__What this task involves__: Go to the line in the entries below that holds "A: The work" and repeat exactly from there through the line that holds "Answer: highest optical", inclusive.

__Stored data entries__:

BeLiP (#129), (101) slab | ML-r²SCAN+D4 | surface energy per unit area: 0.62 J m-2
film of Yb$_3$Si$_5$ on AlN(10-10) | ML-r²SCAN with HSE06 band edges (remark: this method failed a lab check) | n-type Schottky barrier: 2.46 eV
rock-salt GdSb(100)/tetragonal MoO$_2$(100) contact | ML-r²SCAN+rVV10 with HSE06 band edges (remark: this method failed a lab check; 4f levels left out) | n-type Schottky barrier: 0.33 eV
CoAu/a-SiO$_2$ | ML-r²SCAN (remark: a learned potential made the glass; this method failed a lab check) | effective metal work function: 4.64 eV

ML-r2SCAN+rVV10 predicts that amorphous Zr68Si32 oxide (remark: a learned potential made the glass) has a Young's modulus E of 110 GPa.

Output of a DFT surrogate for real and hypothetical materials (not first-principles results)

Q: What does ML-DFT-r2SCAN give for Na2Ag2IrO4 [#121]?
A: The band gap E_g neglecting spin-orbit coupling (r2SCAN) is 0.62 eV.

Task: estimate the ML-DFT-r2SCAN result for Tm2Co2In [P4/mbm].
Answer: maximum plasma energy ħω_p 3.14 eV

Task: estimate the ML-DFT-r2SCAN result for BiPbF7 [#4] (T/K = 300).
Answer: median heat-carrier speed 1.59 km/s

Q: What does ML-DFT-r2SCAN give for LaCoIrIn2 [#119]?
A: The interband ε_2 at 5 eV is 7.11.

Q: What does ML-r2SCAN+rVV10 with HSE06 band edges give for a Mg-site vacancy in BaMgO2 [#62] (at the chemical potential limit most favorable to the defect) (remark: further charges may be stable)?
A: The defect formation energy of the +1 charge state for E_F at the valence band edge is 2.43 eV.

Task: estimate the ML-r2SCAN+rVV10 result for Tl2Sn2S5 [C2/c].
Answer: volume 26.3 Å³ per atom

Task: estimate the ML-DFT-r2SCAN result for Al4Zn2Ni3Pd12 [#71].
Answer: fraction of incident sunlight absorbed by an opaque specimen 34.8 %

Task: estimate the ML-DFT-r2SCAN result for the Ba7Si6O19(001) surface [#12].
Answer: mean of the two principal surface stresses (tension positive) 0.09 N/m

# Properties predicted by machine learning for materials that may not exist

According to ML-r²SCAN+rVV10 with HSE06 band edges, trigonal Ac2O3(0001) grown on cubic GeTe(100) has a valence offset (film less substrate) of -2.8 eV.
According to ML-r²SCAN+rVV10 with HSE06 band edges, F-43m BAs(110) on P3121 B2O3(01-11) has a valence offset (film less substrate) of 4.4 eV.
According to ML-r²SCAN+rVV10 with HSE06 band edges, P63/mmc CuAlO2(11-20) on P63mc ZnO(11-20) has a valence offset (film less substrate) of 1.2 eV.
According to ML-r²SCAN+rVV10 with HSE06 band edges, tetragonal HfO2(001) grown on cubic PbS(100) has a valence offset (film less substrate) of -3.8 eV.
According to ML-r²SCAN+rVV10 with HSE06 band edges, cubic K2PtCl6(100) grown on cubic Rb2TeCl6(100), coincidence cell 3 has a valence offset (film less substrate) of -0.9 eV.
According to ML-r²SCAN+rVV10 with HSE06 band edges, cubic NaCl(100) grown on grossite CaAl4O7(110) has a valence offset (film less substrate) of -0.8 eV.
At the ML-r²SCAN+rVV10 with HSE06 band edges level, monoclinic Cu2SiSe3(010) grown on rhombohedral SrCN2(01-12) shows a valence offset (film less substrate) of 2.0 eV.
According to ML-r²SCAN+rVV10 with HSE06 band edges, antifluorite Na2O(111) grown on orthorhombic PdP2O6(010) has a valence offset (film less substrate) of 1.5 eV.
According to ML-r²SCAN+rVV10 with HSE06 band edges, orthorhombic SrCaSi(001) grown on tetragonal Bi2O2Se(101) has a valence offset (film less substrate) of 1.5 eV.
At the ML-r²SCAN+rVV10 with HSE06 band edges level, cubic AlP(110) grown on tetragonal CuInS2(103), coincidence cell 2 shows a valence offset (film less substrate) of -0.5 eV.
At the ML-r²SCAN+rVV10 with HSE06 band edges level, orthorhombic SiSe2(110) grown on cubic BeSe(100) shows a valence offset (film less substrate) of -1.4 eV.
According to ML-r²SCAN+rVV10 with HSE06 band edges, Fdd2 PtF4(100) on P-6m2 InSe(0001) has a valence offset (film less substrate) of -2.0 eV.
At the ML-r²SCAN+rVV10 with HSE06 band edges level, cubic SnTe(100) grown on orthorhombic La3TaO7(100) shows a valence offset (film less substrate) of 2.8 eV.
At the ML-r²SCAN+rVV10 with HSE06 band edges level, cubic Si(110) grown on rhombohedral B(01-12) shows a valence offset (film less substrate) of -0.1 eV.
At the ML-r²SCAN+rVV10 with HSE06 band edges level, I4/mmm Sr2ZnN2(001) on P-3m1 CaI2(0001) shows a valence offset (film less substrate) of 3.4 eV.
According to ML-r²SCAN+rVV10 with HSE06 band edges, Fm-3m Cs2ZrCl6(111) on P21 HfZrO4(001) [ferroelectric hafnia (100)] has a valence offset (film less substrate) of 0.1 eV.
According to ML-r²SCAN+rVV10 with HSE06 band edges, cubic KCl(110) grown on cubic NaCl(100) has a valence offset (film less substrate) of 0.2 eV.
At the ML-r²SCAN+rVV10 with HSE06 band edges level, Fm-3m KBr(100) on P63mc ZnO(11-20) shows a valence offset (film less substrate) of -0.8 eV.
At the ML-r²SCAN+rVV10 with HSE06 band edges level, cubic RbI(100) grown on cubic K2Pt(110) shows a valence offset (film less substrate) of -2.4 eV.
At the ML-r²SCAN+rVV10 with HSE06 band edges level, half-Heusler YNiSb(110) grown on tetragonal BaCu2O2(001) shows a valence offset (film less substrate) of 2.0 eV.
According to ML-r²SCAN+rVV10 with HSE06 band edges, cubic MgSe(100) grown on TiO2(100) (P42/mnm) has a valence offset (film less substrate) of 2.5 eV.
According to ML-r²SCAN+rVV10 with HSE06 band edges, cubic GaAs(110) grown on X1-La2SiO5(010) has a valence offset (film less substrate) of 3.2 eV.
At the ML-r²SCAN+rVV10 with HSE06 band edges level, F-43m ZnS(110) on I-43m Ca4Al6O13(100) shows a valence offset (film less substrate) of 1.2 eV.
At the ML-r²SCAN+rVV10 with HSE06 band edges level, trigonal SiO2(01-11) grown on tetragonal SrAu2O4(112) shows a valence offset (film less substrate) of -1.6 eV.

Y2V2Ag(061) surface (Cmmm) | ML-r²SCAN+rVV10 | vacuum work function 3.44 eV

Estimates, from a fitted model

Columns: ML-estimated enthalpy of formation from the elements [eV/atom]; ML-estimated melting point [kelvin]; ML-estimated thermal conductivity λ [W/mK]; ML-estimated atomic volume [Å³]; ML-estimated coefficient of thermal expansion [10⁻⁶/K]
ReH4NbO4 -1.38 858 3.45 10.0 15
FeGeW2 -0.01 1846 13.0 14.0 8
Sm4Sn5O16 -2.81 2190 3.61 13.0 7.7
Ir3As -0.13 1845 13.4 14.4 8
Co3S2Sc2 -1.04 1586 4.17 14.6 12
MnP4Se8 -0.27 819 3.35 24 14
DyBO -2.31 2449 18.2 12.4 9
K5SmF8 -3.41 1159 1.74 18.8 29
Cs2LiFeCl6 -1.85 761 0.98 27 31
Ni2CoGe (space group Pm-3m, #221) -0.23 1307 20.3 11.3 14
Na3LiFeAs3F22 -2.54 603 1.88 13.5 24
FeIn6 -0.02 638 9.9 24 18
Gd0.98La0.02CoO2.968 (space group Pnma, #62) -2.60 2041 4.80 10.6 10
Li2SnGe3O9 (space group P6_3/m, #176) -2.06 1481 4.38 12.0 8
RhOF -1.30 1410 11.1 11.0 9
TeO4 -0.46 661 11.5 13.4 17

ML estimates for real and hypothetical materials (not calculations):

Crystal & Space group & Theory & Remark & Result \\
\hline
amorphous tantalum titanium phosphorus oxide (Ta$_{0.4}$Ti$_{0.38}$P$_{0.22}$O$_{2.31}$) & - & ML-r2SCAN with HSE06's shift & a learned potential made the glass; this method failed a lab check & estimated Tauc gap 4.31 eV \\
cubic Fe$_3$AsAg$_4$ & P$\bar{4}$3m & ML-r2SCAN+rVV10 & - & formation enthalpy 0.22 eV per atom \\
monoclinic ZnAuF$_6$ & P2$_1$/c & ML-r²SCAN & - & hole mass 5.5 m_e \\
monoclinic Ga$_3$S$_7$ & Cm & ML-HSE & - & optical dielectric constant 5.08 \\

Task: estimate the ML-RPBE result for a (001)-oriented surface of rubidium silver phosphide (Rb13Ag2P5) (space group I4/m, tetragonal).
Answer: RPBE-calculated oxygen adsorption energy ΔE_O* -0.23 eV

Q: What does ML-r2SCAN+rVV10 give for W(110) bonded to Ti2N(111) (remark: this method failed a lab check)?
A: The interface separation energy is 4.01 J/m^2.

Q: What does ML-r²SCAN give for a (0001)-oriented surface of vanadium palladium carbide (V4Pd2C3) (space group P-3m1, trigonal)?
A: The E_vac − EF is 4.37 eV.

Task: estimate the ML-DD-RSH-CAM result for Al on the Zn site in zinc oxide (ZnO) (space group F-43m, cubic) (remark: further charges may be stable).
Answer: (+1/0) level relative to the valence band maximum 3.76 eV

Q: What does ML-r2SCAN+rVV10 give for LaMg(100) covered by TiAl(101) (remark: this method failed a lab check)?
A: The work of separation per unit area is 2.03 J/m^2.

Task: estimate the ML-r2SCAN+rVV10 result for BaSnO3(110) covered by Sr3Ti2O7(001), fit 2 (remark: this method failed a lab check).
Answer: work of separation per unit area 0.76 J/m^2

Task: estimate the ML-HSE06 result for Al12BAu3N16 (space group Cm, monoclinic).
Answer: optical dielectric constant 5.36

Q: What does ML-r²SCAN give for a (100)-oriented surface of ScHfPtCu intermetallic (space group F-43m, cubic)?
A: The E_vac − EF is 4.04 eV.

Task: estimate the ML-r²SCAN result for K2Na8HoPtF17 (space group P212121, orthorhombic) (remark: without LO-TO splitting).
Answer: highest optical phonon frequency at Γ 530 cm^-1

Task: estimate the ML-r²SCAN result for ZrPd2Pt intermetallic (space group Cmcm, orthorhombic).
Answer: B0 200 GPa

Task: estimate the ML-r²SCAN result for non-crystalline 94.3SiO2·3.6Al2O3·2.1TiO2 (remark: a learned potential made the glass).
Answer: formation energy -2.93 eV per atom

Task: estimate the ML-r²SCAN result for non-crystalline Hf0.57Zr0.24Y0.19O0.818N0.725 (remark: a learned potential made the glass).
Answer: static relative permittivity 24.8

Task: estimate the ML-r2SCAN+rVV10 result for amorphous Si56Al33Y11 oxide (remark: a learned potential made the glass).
Answer: formation energy -3.13 eV per atom

Q: What does ML-r²SCAN give for the (02-1) surface of C20H13IO2S (space group P-1) (from the bulk band edges)?
A: The ionisation energy is 5.39 eV.

Q: What does ML-r²SCAN give for Ti4P3 on top of GaN(10-10)?
A: The interfacial energy is 0.99 J/m^2.

Q: What does ML-r²SCAN give for Re3Al in contact with a-HfO2, with 7 O/nm² at the interface (remark: a learned potential made the glass)?
A: The unrelaxed W_sep is 3.25 J/m^2.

__Answer to this exercise__:
A: The work of separation per unit area is 2.03 J/m^2.

Task: estimate the ML-r2SCAN+rVV10 result for BaSnO3(110) covered by Sr3Ti2O7(001), fit 2 (remark: this method failed a lab check).
Answer: work of separation per unit area 0.76 J/m^2

Task: estimate the ML-HSE06 result for Al12BAu3N16 (space group Cm, monoclinic).
Answer: optical dielectric constant 5.36

Q: What does ML-r²SCAN give for a (100)-oriented surface of ScHfPtCu intermetallic (space group F-43m, cubic)?
A: The E_vac − EF is 4.04 eV.

Task: estimate the ML-r²SCAN result for K2Na8HoPtF17 (space group P212121, orthorhombic) (remark: without LO-TO splitting).
Answer: highest optical phonon frequency at Γ 530 cm^-1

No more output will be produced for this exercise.